## YOUR GOAL
If a line of the data below contains the string "ordered", copy it into your answer.
___ MATERIAL PROVIDED ___
{"compound": "surface site with coordination number 5 on α-AlF3(01-12)", "system": "ligand transfer F* + GaCl3 → Cl* + GaFCl2, which hands Cl to a top Al atom (originally bonded to 5 F), 1.92 nm² cell", "method": "rev-vdW-DF2//r2SCAN+rVV10", "remark": "r2SCAN+rVV10 missed its lab check on barriers; no saddle was found; the ligand ends on another atom", "energy barrier from the adsorbed state [eV]": 2.10}
{"compound": "adsorbate-free Mo (110) facet", "system": "Cl atom (bonded to Si) of intact adsorbed Si(nPr)Cl3, coverage 0.89 per nm²", "method": "r2SCAN ΔSCF on r2SCAN+rVV10 geometries", "remark": "not checked against measurements; at best metastable, as a reacted form is lower", "initial-state part of the Cl 2p3/2 shift (relative to Cl bonded to Si in gaseous Si(nPr)Cl3, after adding the adsorbate-free surface's work function) [eV]": 1.16}
{"compound": "gaseous AsBr3⁻", "system": "doublet, anion of: arsenic tribromide", "method": "ωB97X-D3(BJ)", "zero-point vibrational energy [eV]": 0.049}
{"compound": "isolated neutral Mo–Xe atom pair", "system": "lowest electronic state found, relative to the separate atoms", "method": "scalar-relativistic PBE0", "remark": "not checked against measurements", "interatomic potential energy U(r) at r = 1.4 Å [eV]": 60.02, "interatomic potential energy U(r) at r = 1.5 Å [eV]": 40.76, "interatomic potential energy U(r) at r = 1.6 Å [eV]": 27.85, "interatomic potential energy U(r) at r = 1.8 Å [eV]": 13.16, "interatomic potential energy U(r) at r = 2 Å [eV]": 6.396, "interatomic potential energy U(r) at r = 2.2 Å [eV]": 3.377}
{"compound": "RhClBr⁺ formation from gas-phase RhClBr2 (e⁻ + RhClBr2 → RhClBr⁺ + Br + 2e⁻)", "method": "ωB97M-V//ωB97X-D3(BJ)", "remark": "not checked against measurements; a ground state's spin is unsure", "0 K thermochemical threshold energy [eV]": 11.46}
{"compound": "5-fold site on the GaF3(01-12) surface", "system": "ligand transfer F* + Si(CH3)4 → CH3* + SiF(CH3)3, which hands CH3 to a top Ga atom (originally bonded to 5 F), 2.01 nm² cell", "method": "r2SCAN+rVV10", "remark": "this method missed its lab check on barriers", "energy barrier from the adsorbed state [eV]": 0.76, "saddle-point energy relative to the separated reactants [eV]": -0.34, "Ea,rev (from the adsorbed products) [eV]": 1.28, "overall energy barrier, desorption included (largest energy rise from any state to any later state) [eV]": 1.55}
{"compound": "monoclinic HfO2(001) film on an amorphous SiO2 substrate", "system": "O atom (bonded to 1 H at 0.96 Å and 2 Hf at 2.10 to 2.15 Å; bonded to the added H; 0.5 Å into the monoclinic HfO2 from the interface) at interstitial H (charge +1; 0.4 Å into the amorphous SiO2 from the interface) in a stack", "method": "r2SCAN ΔSCF on HSE06 geometries", "remark": "atoms' shifts narrowly missed their lab check; one small model of the interface", "EB(O 1s) − mean EB(O 1s, interior of defect-free monoclinic HfO2) [eV]": 2.08}
{"compound": "reaction Ti(N(CH3)2)4* → Ti(CH3NCH2)(N(CH3)2)3* + H* on Si-terminated C49-TiSi2(021) (axes a < c < b)", "method": "harmonic transition-state theory on RPBE//rev-vdW-DF2", "remark": "the reactant is unbound in this method, so this means little", "log10 of the forward rate constant in s⁻¹ at 200 °C": 2.9, "log10 of the forward rate constant in s⁻¹ at 300 °C": 4.7, "log10 of the forward rate constant in s⁻¹ at 400 °C": 6.0}
{"compound": "monoclinic zirconium(IV) oxide", "system": "F–C complex (F(O)–C(O)), in its lowest form at each charge", "method": "DD-r2SCAN", "remark": "not checked against measurements", "lowest diagonal component of the elastic dipole tensor in its principal axes, for charge state -1 and a Fermi level at the valence band edge (positive if it swells the crystal) [eV]": 6.1, "intermediate principal value of the elastic dipole tensor (positive = expansive) for charge state -1, Fermi level at the VBM [eV]": 7.4, "largest principal elastic dipole component, q = -1, Fermi level referenced to and set at the VBM (positive sign for lattice dilation) [eV]": 13.9}
{"compound": "gas-phase dissociation AlH2(nBu)⁺ → AlH(nBu)⁺ + H", "method": "ωB97M-V//ωB97X-D3(BJ)", "remark": "not checked against measurements", "dissociation energy at 0 K [eV]": 0.92}
{"compound": "the reaction SiIN(CH3)2* → N(CH3)2* + SiI* on Si-terminated tetragonal WSi2(112)", "method": "RPBE//rev-vdW-DF2", "remark": "not checked against measurements", "energy change of the surface reaction, each species adsorbed on its own [eV]": -0.38}
{"compound": "amorphous In2O3", "system": "O atom (neighbours In at 2.05 Å (which has 6 O), In at 2.11 Å (6 O), In at 2.20 Å (6 O), In at 2.23 Å (6 O)), defect-free, quenched sample 4, 1 eV broadening, energy scale calibrated to ZnO's measured peak", "method": "r2SCAN with a full core hole", "remark": "not checked against measurements; a learned potential made the glass", "O K-edge XAS peak cross-section (1st of 2 peaks) [Mb]": 1.04, "O K-edge absorption cross section at the 2nd of 2 peaks [Mb]": 0.98}
{"compound": "transition state of the gas-phase addition Nb((CH3)3CN)(N(CH3)2)3 + H2 → NbH((CH3)3CNH)(N(CH3)2)3", "system": "singlet path", "method": "ωB97X-D3(BJ)", "imaginary frequency magnitude [cm^-1]": 1451, "bond length d_Nb–H of the additional bond between the two reacting species [angstrom]": 1.92, "Mayer bond order of the additional Nb–H bond between the two reactants": 0.28, "Hirshfeld fragment charge (first reactant) [e]": 0.09}
{"compound": "tantalum(IV) carbide", "space_group": "Fm-3m", "system": "randomly distributed O_C substitutional defects, 12.0 per 100 lattice sites, or 24% of the C sites", "method": "DFT-PBEsol", "RMS atomic displacement from lattice sites [angstrom]": 0.16, "largest principal strain against the perfect crystal at equal volume (in any cell, uncertain by up to 2 points) [%]": 0.5}
{"compound": "reduced-density amorphous InGaZnO4 (ρ = 4.75 g cm⁻³)", "system": "O atom (bonded to 1 Ga and 2 Zn; 2.93 Å from the defect) at an O vacancy (charge +2; the missing O was bonded to 2 In and 1 Ga; nearest metals In at 2.1 Å, In at 2.3 Å, Ga at 2.7 Å, Ga at 3.3 Å and Ga at 3.9 Å)", "method": "HSE06 on r2SCAN geometries", "remark": "such values missed their lab check; a learned potential made the glass", "¹⁷O quadrupole coupling C_Q (eQV_zz/h) [MHz]": 4.43}
{"compound": "L10 PtZn", "space_group": "P4/mmm", "system": "r2SCAN structure", "method": "DFT-PBEsol", "ballistic conductance per unit area across the (001) plane [×10¹⁵ S/m²]": 0.860, "ballistic conductance per unit area across the (100) plane [×10¹⁵ S/m²]": 0.656, "ballistic conductance per unit area across the (110) plane [×10¹⁵ S/m²]": 0.603, "ballistic conductance per unit area across the (101) plane [×10¹⁵ S/m²]": 0.716, "ballistic conductance per unit area across the (111) plane [×10¹⁵ S/m²]": 0.673}
{"compound": "amorphous In-Ga-Zn oxide (In:Ga:Zn = 1:1:2)", "system": "O atom (bonded to 2 In and 2 Zn; 3.17 Å from the defect) at an O vacancy (charge 0; the missing O was bonded to 1 In, 1 Ga and 1 Zn; nearest metals Ga at 1.4 Å, In at 1.8 Å, Zn at 2.4 Å, Zn at 3.2 Å and Zn at 3.3 Å)", "method": "LAK on r2SCAN geometries", "remark": "such values missed their lab check; a learned potential made the glass", "¹⁷O quadrupole coupling C_Q (eQV_zz/h) [MHz]": 2.15}
{"compound": "niobium disilicide", "space_group": "P6_222", "system": "randomly distributed Nb_Si substitutional defects, 5.8 per 100 lattice sites, or 9% of the Si sites", "method": "r2SCAN on PBEsol geometries", "approx. Nb share of PDOS(EF) [%]": 87, "approx. Si share of PDOS(EF) [%]": 13}
{"compound": "a shorted capacitor of polar (Pca21) Hf0.5Zr0.5O2 (001) on W(110) and under Mo(110)", "system": "8 cation planes thick, ordered alloy, bcc W and bcc Mo strained to fit the film, abrupt single-domain model, polarization counted from cubic fluorite", "method": "LDA on r2SCAN+rVV10 geometries", "remark": "not checked against measurements; sensitive to the k-mesh; such voltages were far off in lab checks, mostly with the wrong sign", "built-in bias from the top-minus-bottom electron barrier difference at zero electric displacement [V]": -0.15}
{"compound": "gas-phase reaction CoCl2(tmeda) + H2O → CoCl(OH)(tmeda) + HCl", "system": "tmeda: tetramethylethylenediamine", "method": "ωB97M(2)//PBE0-D3(BJ)", "remark": "not checked against measurements", "reaction enthalpy ΔHr at T = 298 K [kJ mol⁻¹]": 98.0}
{"compound": "substitutional Mn on Ni sites at the NiAl(110)/O-terminated α-quartz SiO2(0001) coincidence interface", "system": "substituting for Ni 1.6 Å from the interface plane, one solute atom per 1.74 nm², matched at 15:8 surface cells, rotated by 30°, SiO2 strained by 2.9% and 0.8%", "method": "DFT-r2SCAN", "remark": "not checked against measurements; an idealized interface, with no sites tried inside the SiO2; the partner has distorted", "impurity segregation energy with respect to a substitutional lattice site in bulk NiAl (negative if bound) [eV]": -1.55}
{"compound": "transformation of H3PO4 plus Si(OH)3(OSiH3) into H2O plus Si(OH)2(OSiH3)(OP(O)(OH)2) under aqueous conditions", "system": "undissociated molecules at 1 mol/L in pure water, no explicit solvent", "method": "LC-ωPBE-D3(BJ)/SMD//B3LYP-D4", "remark": "checked against only a few measurements", "free energy of reaction ΔGr (T = 25 °C) [kJ mol⁻¹]": 3.9}
{"compound": "CuAu-ordered Ga0.5Al0.5As", "space_group": "P-4m2", "system": "substitutional Ir impurity at the Al site, an ordered alloy", "method": "r2SCAN with HSE06 band edges", "highest thermodynamically stable charge state [e]": 2}
{"compound": "attack of HF2⁻, accompanied by NH4⁺, that cleaves the Si–O bond of Si(OSiH3)F2-OSiH3 (a molecular model of SiO2) in water", "system": "3 further explicit waters, etchant at 1 mol/L, its parts already together, associative path", "method": "r2SCAN-D4/SMD//B3LYP-D4", "remark": "this method missed its lab check", "Gibbs free energy of the reactant complex relative to the separated reactants at 25 °C [kJ mol⁻¹]": 19.2, "ΔG_TS1 relative to the sum of the isolated reactants (Si–F bond making, T = 25 °C) [kJ mol⁻¹]": 20.7, "G(first intermediate, adduct) − G(separated reactants) at 25 °C [kJ mol⁻¹]": 3.3, "Gibbs free energy of TS2 (Si–F bond formation and 3 H transfers) relative to the separated reactants at 25 °C [kJ mol⁻¹]": 20.7, "ΔG(separated reactants → adduct Int2) at 25 °C [kJ mol⁻¹]": -5.5, "free energy of the third transition state (Si-O bond breaking) with respect to the isolated reactants at 25 °C [kJ mol⁻¹]": 11.5}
___
## EXERCISE RESULT
{"compound": "a shorted capacitor of polar (Pca21) Hf0.5Zr0.5O2 (001) on W(110) and under Mo(110)", "system": "8 cation planes thick, ordered alloy, bcc W and bcc Mo strained to fit the film, abrupt single-domain model, polarization counted from cubic fluorite", "method": "LDA on r2SCAN+rVV10 geometries", "remark": "not checked against measurements; sensitive to the k-mesh; such voltages were far off in lab checks, mostly with the wrong sign", "built-in bias from the top-minus-bottom electron barrier difference at zero electric displacement [V]": -0.15}
{"compound": "CuAu-ordered Ga0.5Al0.5As", "space_group": "P-4m2", "system": "substitutional Ir impurity at the Al site, an ordered alloy", "method": "r2SCAN with HSE06 band edges", "highest thermodynamically stable charge state [e]": 2}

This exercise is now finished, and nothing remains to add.